◆ **Description of the task**
Filter the material below down to the lines containing the word "zone".

◆ **Source material**
<<<<

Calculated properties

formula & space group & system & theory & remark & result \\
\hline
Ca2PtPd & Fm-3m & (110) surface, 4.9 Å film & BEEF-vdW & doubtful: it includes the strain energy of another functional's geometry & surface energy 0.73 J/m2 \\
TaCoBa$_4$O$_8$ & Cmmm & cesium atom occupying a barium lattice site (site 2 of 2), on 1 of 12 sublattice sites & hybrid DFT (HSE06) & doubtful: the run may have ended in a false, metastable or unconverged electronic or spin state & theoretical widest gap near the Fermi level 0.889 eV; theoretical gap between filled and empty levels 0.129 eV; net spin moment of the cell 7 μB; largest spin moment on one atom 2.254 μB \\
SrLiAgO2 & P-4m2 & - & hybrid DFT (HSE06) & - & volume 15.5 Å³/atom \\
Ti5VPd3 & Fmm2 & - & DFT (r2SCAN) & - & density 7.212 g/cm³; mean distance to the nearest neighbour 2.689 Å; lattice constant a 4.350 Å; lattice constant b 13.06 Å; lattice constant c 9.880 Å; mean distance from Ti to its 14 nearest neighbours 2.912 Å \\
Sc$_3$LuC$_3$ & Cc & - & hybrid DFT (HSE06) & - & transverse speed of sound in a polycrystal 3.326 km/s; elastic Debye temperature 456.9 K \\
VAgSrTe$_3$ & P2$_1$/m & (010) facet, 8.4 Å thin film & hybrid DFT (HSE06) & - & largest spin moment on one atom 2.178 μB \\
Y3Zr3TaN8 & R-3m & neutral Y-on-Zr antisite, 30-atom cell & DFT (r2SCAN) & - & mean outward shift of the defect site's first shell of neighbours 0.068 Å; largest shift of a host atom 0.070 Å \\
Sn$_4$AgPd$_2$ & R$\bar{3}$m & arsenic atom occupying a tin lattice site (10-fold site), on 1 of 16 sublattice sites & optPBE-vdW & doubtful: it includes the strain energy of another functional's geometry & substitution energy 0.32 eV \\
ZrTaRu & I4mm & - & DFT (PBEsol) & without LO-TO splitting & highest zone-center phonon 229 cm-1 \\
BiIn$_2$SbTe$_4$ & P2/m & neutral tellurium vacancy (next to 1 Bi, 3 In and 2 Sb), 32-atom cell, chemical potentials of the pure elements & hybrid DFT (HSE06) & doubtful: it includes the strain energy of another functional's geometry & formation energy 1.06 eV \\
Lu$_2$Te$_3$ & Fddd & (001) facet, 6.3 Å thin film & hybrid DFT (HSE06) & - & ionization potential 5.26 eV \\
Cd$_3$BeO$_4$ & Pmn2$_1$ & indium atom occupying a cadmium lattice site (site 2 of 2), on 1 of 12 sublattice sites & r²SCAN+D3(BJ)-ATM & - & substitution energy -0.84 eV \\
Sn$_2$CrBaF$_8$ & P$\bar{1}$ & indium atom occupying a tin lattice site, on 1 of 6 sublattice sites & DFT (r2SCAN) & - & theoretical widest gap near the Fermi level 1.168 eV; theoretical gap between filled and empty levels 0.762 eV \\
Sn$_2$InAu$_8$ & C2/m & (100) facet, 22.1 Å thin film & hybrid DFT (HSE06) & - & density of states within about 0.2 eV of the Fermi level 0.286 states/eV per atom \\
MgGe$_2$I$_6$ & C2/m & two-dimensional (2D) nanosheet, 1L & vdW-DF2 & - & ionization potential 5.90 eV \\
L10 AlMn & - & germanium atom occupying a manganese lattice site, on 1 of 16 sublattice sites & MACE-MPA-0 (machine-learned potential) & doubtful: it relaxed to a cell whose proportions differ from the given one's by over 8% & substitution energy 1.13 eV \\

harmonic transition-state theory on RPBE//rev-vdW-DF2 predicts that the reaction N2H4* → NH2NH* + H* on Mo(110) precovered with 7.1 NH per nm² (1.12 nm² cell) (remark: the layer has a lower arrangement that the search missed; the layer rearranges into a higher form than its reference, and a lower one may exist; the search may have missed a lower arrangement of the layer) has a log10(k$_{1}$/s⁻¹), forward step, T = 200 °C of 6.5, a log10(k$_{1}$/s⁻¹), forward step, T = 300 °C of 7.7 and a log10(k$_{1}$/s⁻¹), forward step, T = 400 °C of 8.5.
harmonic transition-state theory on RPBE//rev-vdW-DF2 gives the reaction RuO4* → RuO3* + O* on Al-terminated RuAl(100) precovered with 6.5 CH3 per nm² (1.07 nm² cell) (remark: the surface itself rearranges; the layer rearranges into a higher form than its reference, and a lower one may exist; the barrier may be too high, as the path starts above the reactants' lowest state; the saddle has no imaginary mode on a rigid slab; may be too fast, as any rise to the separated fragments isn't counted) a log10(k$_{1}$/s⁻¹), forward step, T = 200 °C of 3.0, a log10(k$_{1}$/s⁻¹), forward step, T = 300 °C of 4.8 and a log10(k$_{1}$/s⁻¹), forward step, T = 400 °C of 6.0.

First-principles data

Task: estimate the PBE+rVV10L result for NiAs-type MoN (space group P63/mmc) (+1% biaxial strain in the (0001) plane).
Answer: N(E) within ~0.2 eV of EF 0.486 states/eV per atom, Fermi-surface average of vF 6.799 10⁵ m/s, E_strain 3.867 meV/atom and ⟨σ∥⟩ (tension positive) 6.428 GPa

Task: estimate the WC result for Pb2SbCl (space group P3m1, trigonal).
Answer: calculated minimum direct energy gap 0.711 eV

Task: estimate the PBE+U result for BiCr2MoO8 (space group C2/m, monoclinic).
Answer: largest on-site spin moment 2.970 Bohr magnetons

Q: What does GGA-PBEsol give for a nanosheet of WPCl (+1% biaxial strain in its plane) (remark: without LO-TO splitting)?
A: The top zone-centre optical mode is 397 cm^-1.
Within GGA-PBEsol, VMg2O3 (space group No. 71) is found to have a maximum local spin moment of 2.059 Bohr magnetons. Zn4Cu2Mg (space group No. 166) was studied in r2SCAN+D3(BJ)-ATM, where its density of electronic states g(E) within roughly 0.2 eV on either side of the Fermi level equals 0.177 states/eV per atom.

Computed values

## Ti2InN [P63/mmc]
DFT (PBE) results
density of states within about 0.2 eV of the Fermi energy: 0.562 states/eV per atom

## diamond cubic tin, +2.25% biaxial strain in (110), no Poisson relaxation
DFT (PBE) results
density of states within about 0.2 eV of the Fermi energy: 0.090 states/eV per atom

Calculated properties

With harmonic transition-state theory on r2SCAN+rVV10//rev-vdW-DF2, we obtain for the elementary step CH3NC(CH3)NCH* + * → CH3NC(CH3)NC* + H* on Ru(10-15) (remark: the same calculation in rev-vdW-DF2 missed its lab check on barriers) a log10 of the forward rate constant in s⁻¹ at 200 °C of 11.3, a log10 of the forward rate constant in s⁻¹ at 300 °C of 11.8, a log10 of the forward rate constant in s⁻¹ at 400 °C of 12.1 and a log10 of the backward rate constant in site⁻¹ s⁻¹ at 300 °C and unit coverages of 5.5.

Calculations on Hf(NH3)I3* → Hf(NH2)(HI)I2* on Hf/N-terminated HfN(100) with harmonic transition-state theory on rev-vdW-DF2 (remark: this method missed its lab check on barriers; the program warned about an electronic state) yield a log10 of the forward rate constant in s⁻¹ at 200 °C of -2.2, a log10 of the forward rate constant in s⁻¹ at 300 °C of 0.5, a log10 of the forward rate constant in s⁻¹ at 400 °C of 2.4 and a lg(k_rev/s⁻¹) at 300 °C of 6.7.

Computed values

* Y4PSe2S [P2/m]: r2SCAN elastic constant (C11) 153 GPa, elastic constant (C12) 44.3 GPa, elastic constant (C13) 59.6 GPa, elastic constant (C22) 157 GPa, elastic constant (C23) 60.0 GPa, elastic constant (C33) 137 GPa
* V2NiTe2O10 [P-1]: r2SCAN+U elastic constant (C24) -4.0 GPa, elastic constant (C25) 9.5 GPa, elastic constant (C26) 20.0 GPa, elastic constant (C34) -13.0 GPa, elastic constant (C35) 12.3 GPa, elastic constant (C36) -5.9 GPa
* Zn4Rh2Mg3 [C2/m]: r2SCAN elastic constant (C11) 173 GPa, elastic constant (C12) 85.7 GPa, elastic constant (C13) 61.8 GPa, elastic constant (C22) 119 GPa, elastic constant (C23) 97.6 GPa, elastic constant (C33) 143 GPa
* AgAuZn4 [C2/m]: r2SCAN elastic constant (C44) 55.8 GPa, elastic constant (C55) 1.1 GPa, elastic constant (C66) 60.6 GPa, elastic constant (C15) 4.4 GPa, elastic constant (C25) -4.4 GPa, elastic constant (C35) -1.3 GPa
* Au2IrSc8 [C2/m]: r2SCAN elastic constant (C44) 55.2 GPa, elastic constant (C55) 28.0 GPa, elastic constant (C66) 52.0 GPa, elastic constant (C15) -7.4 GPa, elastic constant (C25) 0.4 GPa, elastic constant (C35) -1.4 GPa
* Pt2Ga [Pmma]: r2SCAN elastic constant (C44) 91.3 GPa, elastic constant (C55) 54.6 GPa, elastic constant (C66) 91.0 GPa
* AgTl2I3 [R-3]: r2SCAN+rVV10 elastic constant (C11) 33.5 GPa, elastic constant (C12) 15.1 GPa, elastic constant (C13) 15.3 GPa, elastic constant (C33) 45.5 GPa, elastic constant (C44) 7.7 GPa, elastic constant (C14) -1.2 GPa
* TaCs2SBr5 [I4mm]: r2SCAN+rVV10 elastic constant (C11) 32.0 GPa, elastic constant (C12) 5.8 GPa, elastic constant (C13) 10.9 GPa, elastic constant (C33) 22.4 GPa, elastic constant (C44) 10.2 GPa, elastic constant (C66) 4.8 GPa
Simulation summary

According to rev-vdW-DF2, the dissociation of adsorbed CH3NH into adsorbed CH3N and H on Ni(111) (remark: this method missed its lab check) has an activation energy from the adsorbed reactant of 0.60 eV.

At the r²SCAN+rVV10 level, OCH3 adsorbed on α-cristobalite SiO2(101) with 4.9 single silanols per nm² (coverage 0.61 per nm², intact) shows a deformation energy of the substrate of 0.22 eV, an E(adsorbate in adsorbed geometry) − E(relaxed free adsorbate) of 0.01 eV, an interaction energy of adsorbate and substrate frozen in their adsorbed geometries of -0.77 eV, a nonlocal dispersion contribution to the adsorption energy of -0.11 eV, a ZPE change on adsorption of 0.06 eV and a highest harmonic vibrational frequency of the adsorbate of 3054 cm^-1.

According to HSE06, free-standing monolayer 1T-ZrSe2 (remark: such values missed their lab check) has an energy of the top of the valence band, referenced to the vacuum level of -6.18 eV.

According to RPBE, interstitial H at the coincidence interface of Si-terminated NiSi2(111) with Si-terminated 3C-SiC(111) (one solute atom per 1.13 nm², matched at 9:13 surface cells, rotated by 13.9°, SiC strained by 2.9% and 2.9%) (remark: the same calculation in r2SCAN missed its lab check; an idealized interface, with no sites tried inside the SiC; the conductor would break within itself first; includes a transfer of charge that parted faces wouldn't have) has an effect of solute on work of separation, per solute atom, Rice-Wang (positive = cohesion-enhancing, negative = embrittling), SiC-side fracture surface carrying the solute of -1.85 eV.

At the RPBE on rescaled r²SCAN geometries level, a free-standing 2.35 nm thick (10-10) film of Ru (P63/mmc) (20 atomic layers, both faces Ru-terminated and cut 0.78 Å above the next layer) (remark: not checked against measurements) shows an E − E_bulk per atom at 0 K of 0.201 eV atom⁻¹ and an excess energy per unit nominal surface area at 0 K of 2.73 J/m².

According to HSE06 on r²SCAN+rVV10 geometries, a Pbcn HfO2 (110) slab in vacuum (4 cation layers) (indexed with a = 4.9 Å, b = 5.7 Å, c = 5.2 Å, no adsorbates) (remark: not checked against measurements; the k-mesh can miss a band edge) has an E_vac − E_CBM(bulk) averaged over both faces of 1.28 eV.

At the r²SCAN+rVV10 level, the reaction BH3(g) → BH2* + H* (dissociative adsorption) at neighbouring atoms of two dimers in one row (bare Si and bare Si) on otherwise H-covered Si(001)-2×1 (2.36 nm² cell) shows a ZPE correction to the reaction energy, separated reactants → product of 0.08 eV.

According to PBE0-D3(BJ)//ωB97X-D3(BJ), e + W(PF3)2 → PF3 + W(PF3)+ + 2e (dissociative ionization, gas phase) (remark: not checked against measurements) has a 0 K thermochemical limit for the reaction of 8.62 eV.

>>>>

◆ **Task response**
ZrTaRu & I4mm & - & DFT (PBEsol) & without LO-TO splitting & highest zone-center phonon 229 cm-1 \\
A: The top zone-centre optical mode is 397 cm^-1.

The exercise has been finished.